▶ Task requirements: Go through the data below and copy each line where the word "site" occurs.

[Collected data]
===============
According to ML-r2SCAN with HSE06 band edges, an aluminum atom occupying a sulfur lattice site (AlS) in PtS (P42/m, no. 84) (in the growth that favours it most) (remark: further charges may be stable) has an E_form (EF at midgap) of 2.2 eV.
At the ML-r2SCAN on a learned potential's paths level, scandium vacancy (Vac_Sc) diffusion in Sc (Im-3m, no. 229) (path: the easiest) shows an Em of 0.4 eV.
According to ML-HSE06 with spin–orbit coupling, the interface of GaSb with InSb0.5As0.5 on a (001) InAs substrate (remark: this method failed a lab check) has a valence-band offset (GaSb minus InAs0.5Sb0.5) of 0.1 eV.
At the ML-r2SCAN and r2SCAN+rVV10 level, ThGeS4 (C2/m, no. 12) shows an optical dielectric constant of 5.6.
At the ML-r2SCAN level, ScP/3C-SiC(110) shows a specific interfacial energy of 2.6 J m⁻².
According to ML-r2SCAN+rVV10 with HSE06 band edges, Cu(100)/ML Bi2Se3 (remark: this method failed a lab check) has an n-type Schottky barrier of -0.8 eV.
At the ML-r2SCAN+rVV10 level, Rb3UGe4Se11 (P21/m, no. 11) shows an E_form of -0.8 eV atom⁻¹.
At the ML-DD-RSH-CAM level, a fluorine vacancy defect (VF) in C18H18FNO (P-1, no. 2) (remark: further charges may be stable) shows a (+1/0) CTL above the VBM of 1.8 eV.
At the ML-HSE06 level, an indium atom occupying a cadmium lattice site (InCd) in Cu2CdSiSe2S2 (C2, no. 5) (remark: further charges may be stable) shows a (+1/0) CTL above the VBM of 1.6 eV.
According to ML-r2SCAN, Ta3WMo2 (P4/mmm) has a shear modulus μ of 76 GPa.
According to ML-r2SCAN, La3LuO6(1 1 1) (P21/c, no. 14) has a surface energy σ of 1.0 J m⁻².
At the ML-r2SCAN with HSE06 band edges level, a sodium atom occupying a calcium lattice site (NaCa) in CaSc2O4 (C2/m, no. 12) (in the growth that favours it most) (remark: further charges may be stable) shows an E_form (EF at midgap) of -0.2 eV.
At the ML-r2SCAN+rVV10 level, a cubic RbF(100)/orthorhombic Sr2Sn(001) junction (remark: this method failed a lab check) shows an interfacial work of separation of 0.5 J m⁻².
According to ML-r2SCAN+rVV10, the (21-30) surface of PtMg (P63/mmc) has a work function φ of 4.1 eV.
According to ML-r2SCAN, the (310) surface of CaMgZnIn (F-43m) has a surface energy σ of 0.7 J m⁻².
At the ML-r2SCAN+U level, W(NO3)2 (Pa-3, no. 205) shows a shear modulus μ of 12 GPa.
===============
▶ Result of this task:
According to ML-r2SCAN with HSE06 band edges, an aluminum atom occupying a sulfur lattice site (AlS) in PtS (P42/m, no. 84) (in the growth that favours it most) (remark: further charges may be stable) has an E_form (EF at midgap) of 2.2 eV.
At the ML-HSE06 level, an indium atom occupying a cadmium lattice site (InCd) in Cu2CdSiSe2S2 (C2, no. 5) (remark: further charges may be stable) shows a (+1/0) CTL above the VBM of 1.6 eV.
At the ML-r2SCAN with HSE06 band edges level, a sodium atom occupying a calcium lattice site (NaCa) in CaSc2O4 (C2/m, no. 12) (in the growth that favours it most) (remark: further charges may be stable) shows an E_form (EF at midgap) of -0.2 eV.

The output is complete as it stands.